» **Activity**
Return only what lies between the first line of the entries and the line containing "estimated r2SCAN+rVV10 run on Fm-3m", both lines included.

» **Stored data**
Estimates for ideal, clean interfaces

estimated r2SCAN+rVV10 run on Mg4Nb2O9(0001) (P-3c1) with a C(0001) (P63/mmc) overlayer (remark: this method failed a lab check: work of separation) finished: work of separation = 0.2 J/m²
estimated r2SCAN+rVV10 run on Fm-3m CoO(100) on I4/m Ga2Te5(121) finished: work of separation = 0.7 J/m²
estimated r2SCAN+rVV10 run on I4/mmm NbPd3(001) on R-3m PtCoO2(0001) finished: work of separation = 6.53 J/m²
estimated r2SCAN+rVV10 run on film of Ca(001) on C54-type TiSi2(010) (remark: this method has passed no lab check, and failed one on pairs that react) finished: work of separation = 2.03 J/m²
estimated r2SCAN+rVV10 run on LuRh2(111) (Fd-3m) with a NbN(100) (Fm-3m) overlayer finished: work of separation = 3.03 J/m²
estimated r2SCAN+rVV10 run on MoP(10-10) (P-6m2) with a LaSn3(110) (Pm-3m) overlayer finished: work of separation = 1.94 J/m²
estimated r2SCAN+rVV10 run on P6/mmm CoSn(10-10) on P42/mbc SeO2(100) (remark: this method failed a lab check: work of separation) finished: work of separation = 1.43 J/m²
estimated r2SCAN+rVV10 run on film of Au(111) on Nb2O5(110) (remark: this method failed a lab check: a work of adhesion's change between two substrates) finished: work of separation = 0.68 J/m²
estimated r2SCAN+rVV10 run on NaF(100) (Fm-3m) with a NiTe2(0001) (P-3m1) overlayer (remark: this method failed a lab check: work of separation) finished: work of separation = 0.22 J/m²
estimated r2SCAN+rVV10 run on TiIr3(111) (Pm-3m) with a TbMg(110) (Pm-3m) overlayer finished: work of separation = 3.63 J/m²
estimated r2SCAN+rVV10 run on Sb(01-15) (R-3m) with a Cu3Au(100) (Pm-3m) overlayer finished: work of separation = 1.7 J/m²
estimated r2SCAN+rVV10 run on HfH2(112) (I4/mmm) with a TaP(103) (I41md) overlayer finished: work of separation = 2.76 J/m²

» **Result of the task**
Estimates for ideal, clean interfaces

estimated r2SCAN+rVV10 run on Mg4Nb2O9(0001) (P-3c1) with a C(0001) (P63/mmc) overlayer (remark: this method failed a lab check: work of separation) finished: work of separation = 0.2 J/m²
estimated r2SCAN+rVV10 run on Fm-3m CoO(100) on I4/m Ga2Te5(121) finished: work of separation = 0.7 J/m²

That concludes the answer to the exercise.